* [ASSIGNMENT]:
Output all of the entries exactly as they are given.

* [EXERCISE INPUT]:
Computed values

Within HSE06, Ta3NbO10 in P1 (+3% uniaxial strain along [100]) is found to have a calculated direct gap Eg,dir of 4.594 eV.
Within r²SCAN+rVV10, SnTe2 in P63mc (-1% biaxial strain in the (0001) plane) is found to have a cell length a of 4.116 angstrom, a c of 13.03 angstrom, a crystal density of 6.498 g/cm^3, a ⟨dNN⟩ of 2.957 angstrom, a smallest first-neighbour distance of tin of 2.955 angstrom and a largest Sn–ligand distance in the first coordination shell of 2.963 angstrom.
Within PBEsol, In₃Al₄AsBi₆ in R3m is found to have a V/N of 33.1 Å3/atom.
AuAlSnSe4 in P1 was studied in HSE06 (remark: doubtful: it includes the strain energy of another functional's geometry), where its energy difference ΔE with respect to the I4̄ ordered configuration equals 59.94 meV atom⁻¹.
TaWMoN3 in R3 (+0.75% uniaxial strain along [0001]) was studied in r²SCAN, where its cell length a equals 4.960 angstrom, its c equals 17.48 angstrom, its crystal density equals 13.45 g/cm^3, its ⟨dNN⟩ equals 2.190 angstrom, its smallest first-neighbour distance of nitrogen equals 2.184 angstrom and its largest N–ligand distance in the first coordination shell equals 2.225 angstrom.
KNaMnH6 in F-43m was studied in MACE-MPA-0 (machine-learned potential), where its ΔHf equals -0.11 eV per atom.
KIrSe₂ in P3̄m1 was studied in GAM, where its electron effective mass m* equals 0.37 m_0.
Within PBEsol, Hf2MnNi3 in R-3m (spins parallel) is found to have a cell length a of 4.867 angstrom, a c of 11.88 angstrom, a crystal density of 12.02 g/cm^3 and a ⟨dNN⟩ of 2.560 angstrom.
La₂TiZnAs₂O₂ in P4̄m2 (uniaxial strain ε = +1.5% along [100]) was studied in r²SCAN, where its V/N equals 19.4 Å3/atom.
Within PBEsol, MgZrIrIn in F-43m is found to have a harmonic mean of the directional hole effective masses of 0.562 m_0, a VRH shear modulus G of 52.61 GPa, a VRH-averaged elastic modulus E of 140.5 GPa, an elastic modulus C11 of 169.0 GPa and an elastic modulus C12 of 128.4 GPa.
SiTe₂ in Pa3̄ (uniaxial strain ε = -0.8% along [111]) was studied in PET-OMAD-S (machine-learned potential), where its energy relative to the unstrained structure equals 0.145 meV atom⁻¹ and its uniaxial tensile stress (negative in compression) equals -0.217 GPa.
Ta₇Mo in I4/mmm ((001) biaxial strain, ε = +0.5%) was studied in TM, where its V/N equals 17.6 Å3/atom.
K2NiF4-type Sr₂RuO₄ (at a pressure of 5 GPa) was studied in AM05, where its calculated electronic band gap equals 0.00 eV.
Within r²SCAN, Ni₁₂AlAgCu₂ in P1̄ ((010) biaxial strain, ε = +1.5%) is found to have a largest Ag–ligand distance in the first coordination shell of 2.588 angstrom and a strain component in the direction normal to (010) of -1.664 %.
Within HSE06, PtTl₂F₆ in P3̄m1 is found to have a calculated electronic band gap of 3.87 eV.
Within PBEsol, Sc₆Sn₂S in P3̄m1 is found to have a ΔHf of -0.82 eV per atom.
Within SevenNet-0 (machine-learned potential), La₄In₅Te₁₃ in Pbam is found to have a VRH shear modulus G of 12.58 GPa, a VRH-averaged elastic modulus E of 34.12 GPa, a Poisson's ratio νH in the Hill approximation of 0.356, a polycrystalline P-wave velocity of 3.032 km s⁻¹, a polycrystalline transverse sound velocity of 1.432 km s⁻¹ and a Debye temperature (elastic) of 147.6 K.
Within HSE06+D3(BJ), Zr3S3Se2Te in P3m1 (-0.8% biaxial strain in the (0001) plane) is found to have a calculated electronic band gap of 0.00 eV.
Ta₃NbW₂Co₂ in Pmm2 was studied in HSE12s (remark: doubtful: a missing or small moment may come from starting with too little spin, or none), where its V/N equals 15.6 Å3/atom.
Within evGW0+BSE, CuNCO in Cmcm is found to have a binding energy of the lowest zero-momentum exciton of 0.413 eV and a refractive index at λ = 589 nm from the Bethe–Salpeter equation of 2.357.
Within AM05, Co₂CuAl₃ in P4/mmm ((100) biaxial strain, ε = -0.75%) is found to have a V/N of 11.7 Å3/atom.
Within HSE06, LaYO₃ in R3̄ ((112̄0) biaxial strain, ε = -0.75%) is found to have a V/N of 15.8 Å3/atom.
InAl₄PSb₄ in I4̄ (at a pressure of 1.5 GPa) was studied in HSE06, where its cell length a equals 9.540 angstrom, its c equals 6.045 angstrom, its crystal density equals 4.472 g/cm^3, its ⟨dNN⟩ equals 2.530 angstrom, its smallest first-neighbour distance of aluminum equals 2.390 angstrom and its largest Al–ligand distance in the first coordination shell equals 2.649 angstrom.
Ta₃VCrN₅ in R3m was studied in HISS, where its net magnetization equals 0.44 μ_B/atom.
Within HSE06, monoclinic Bi₂O₃ (uniaxial strain ε = +1% along [100]) is found to have a calculated electronic band gap of 3.27 eV. As measured, unstrained Bi2O3 (α, monoclinic, P21/c) has a band gap of 2.8 eV.
Within r²SCAN+rVV10, Na₃Mn₂BiO₆ in C2/m (at a pressure of 15 GPa) is found to have a calculated electronic band gap of 1.14 eV.
Within PBEsol, Ga2Se3 in P61 (+1% biaxial strain in the (10-10) plane, other dimensions held) is found to have an electron effective mass m* of 0.13 m_0.
Y₃ScGa₄O₁₂ in Pm was studied in LDA (remark: doubtful: it includes the strain energy of another functional's geometry), where its ΔHf equals -3.04 eV per atom.
Ga2Al2B3N7 in R3m was studied in r²SCAN, where its ΔHf equals -0.89 eV per atom.
Within PBEsol+DMFT, Cr₃HfCN₃ in P4/mmm is found to have a calculated electronic band gap of 0.00 eV.
Within SOGGA, BaSrAu₃ in Amm2 (at a pressure of 6 GPa) is found to have a V/N of 24.6 Å3/atom.
Sr₂Ca₄SeTe₅ in C2/m (uniaxial strain ε = -1% along [010]) was studied in HSE06, where its calculated electronic band gap equals 2.38 eV.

* [RESPONSE BELOW]:
Computed values

Within HSE06, Ta3NbO10 in P1 (+3% uniaxial strain along [100]) is found to have a calculated direct gap Eg,dir of 4.594 eV.
Within r²SCAN+rVV10, SnTe2 in P63mc (-1% biaxial strain in the (0001) plane) is found to have a cell length a of 4.116 angstrom, a c of 13.03 angstrom, a crystal density of 6.498 g/cm^3, a ⟨dNN⟩ of 2.957 angstrom, a smallest first-neighbour distance of tin of 2.955 angstrom and a largest Sn–ligand distance in the first coordination shell of 2.963 angstrom.
Within PBEsol, In₃Al₄AsBi₆ in R3m is found to have a V/N of 33.1 Å3/atom.
AuAlSnSe4 in P1 was studied in HSE06 (remark: doubtful: it includes the strain energy of another functional's geometry), where its energy difference ΔE with respect to the I4̄ ordered configuration equals 59.94 meV atom⁻¹.
TaWMoN3 in R3 (+0.75% uniaxial strain along [0001]) was studied in r²SCAN, where its cell length a equals 4.960 angstrom, its c equals 17.48 angstrom, its crystal density equals 13.45 g/cm^3, its ⟨dNN⟩ equals 2.190 angstrom, its smallest first-neighbour distance of nitrogen equals 2.184 angstrom and its largest N–ligand distance in the first coordination shell equals 2.225 angstrom.
KNaMnH6 in F-43m was studied in MACE-MPA-0 (machine-learned potential), where its ΔHf equals -0.11 eV per atom.
KIrSe₂ in P3̄m1 was studied in GAM, where its electron effective mass m* equals 0.37 m_0.
Within PBEsol, Hf2MnNi3 in R-3m (spins parallel) is found to have a cell length a of 4.867 angstrom, a c of 11.88 angstrom, a crystal density of 12.02 g/cm^3 and a ⟨dNN⟩ of 2.560 angstrom.
La₂TiZnAs₂O₂ in P4̄m2 (uniaxial strain ε = +1.5% along [100]) was studied in r²SCAN, where its V/N equals 19.4 Å3/atom.
Within PBEsol, MgZrIrIn in F-43m is found to have a harmonic mean of the directional hole effective masses of 0.562 m_0, a VRH shear modulus G of 52.61 GPa, a VRH-averaged elastic modulus E of 140.5 GPa, an elastic modulus C11 of 169.0 GPa and an elastic modulus C12 of 128.4 GPa.
SiTe₂ in Pa3̄ (uniaxial strain ε = -0.8% along [111]) was studied in PET-OMAD-S (machine-learned potential), where its energy relative to the unstrained structure equals 0.145 meV atom⁻¹ and its uniaxial tensile stress (negative in compression) equals -0.217 GPa.
Ta₇Mo in I4/mmm ((001) biaxial strain, ε = +0.5%) was studied in TM, where its V/N equals 17.6 Å3/atom.
K2NiF4-type Sr₂RuO₄ (at a pressure of 5 GPa) was studied in AM05, where its calculated electronic band gap equals 0.00 eV.
Within r²SCAN, Ni₁₂AlAgCu₂ in P1̄ ((010) biaxial strain, ε = +1.5%) is found to have a largest Ag–ligand distance in the first coordination shell of 2.588 angstrom and a strain component in the direction normal to (010) of -1.664 %.
Within HSE06, PtTl₂F₆ in P3̄m1 is found to have a calculated electronic band gap of 3.87 eV.
Within PBEsol, Sc₆Sn₂S in P3̄m1 is found to have a ΔHf of -0.82 eV per atom.
Within SevenNet-0 (machine-learned potential), La₄In₅Te₁₃ in Pbam is found to have a VRH shear modulus G of 12.58 GPa, a VRH-averaged elastic modulus E of 34.12 GPa, a Poisson's ratio νH in the Hill approximation of 0.356, a polycrystalline P-wave velocity of 3.032 km s⁻¹, a polycrystalline transverse sound velocity of 1.432 km s⁻¹ and a Debye temperature (elastic) of 147.6 K.
Within HSE06+D3(BJ), Zr3S3Se2Te in P3m1 (-0.8% biaxial strain in the (0001) plane) is found to have a calculated electronic band gap of 0.00 eV.
Ta₃NbW₂Co₂ in Pmm2 was studied in HSE12s (remark: doubtful: a missing or small moment may come from starting with too little spin, or none), where its V/N equals 15.6 Å3/atom.
Within evGW0+BSE, CuNCO in Cmcm is found to have a binding energy of the lowest zero-momentum exciton of 0.413 eV and a refractive index at λ = 589 nm from the Bethe–Salpeter equation of 2.357.
Within AM05, Co₂CuAl₃ in P4/mmm ((100) biaxial strain, ε = -0.75%) is found to have a V/N of 11.7 Å3/atom.
Within HSE06, LaYO₃ in R3̄ ((112̄0) biaxial strain, ε = -0.75%) is found to have a V/N of 15.8 Å3/atom.
InAl₄PSb₄ in I4̄ (at a pressure of 1.5 GPa) was studied in HSE06, where its cell length a equals 9.540 angstrom, its c equals 6.045 angstrom, its crystal density equals 4.472 g/cm^3, its ⟨dNN⟩ equals 2.530 angstrom, its smallest first-neighbour distance of aluminum equals 2.390 angstrom and its largest Al–ligand distance in the first coordination shell equals 2.649 angstrom.
Ta₃VCrN₅ in R3m was studied in HISS, where its net magnetization equals 0.44 μ_B/atom.
Within HSE06, monoclinic Bi₂O₃ (uniaxial strain ε = +1% along [100]) is found to have a calculated electronic band gap of 3.27 eV. As measured, unstrained Bi2O3 (α, monoclinic, P21/c) has a band gap of 2.8 eV.
Within r²SCAN+rVV10, Na₃Mn₂BiO₆ in C2/m (at a pressure of 15 GPa) is found to have a calculated electronic band gap of 1.14 eV.
Within PBEsol, Ga2Se3 in P61 (+1% biaxial strain in the (10-10) plane, other dimensions held) is found to have an electron effective mass m* of 0.13 m_0.
Y₃ScGa₄O₁₂ in Pm was studied in LDA (remark: doubtful: it includes the strain energy of another functional's geometry), where its ΔHf equals -3.04 eV per atom.
Ga2Al2B3N7 in R3m was studied in r²SCAN, where its ΔHf equals -0.89 eV per atom.
Within PBEsol+DMFT, Cr₃HfCN₃ in P4/mmm is found to have a calculated electronic band gap of 0.00 eV.
Within SOGGA, BaSrAu₃ in Amm2 (at a pressure of 6 GPa) is found to have a V/N of 24.6 Å3/atom.
Sr₂Ca₄SeTe₅ in C2/m (uniaxial strain ε = -1% along [010]) was studied in HSE06, where its calculated electronic band gap equals 2.38 eV.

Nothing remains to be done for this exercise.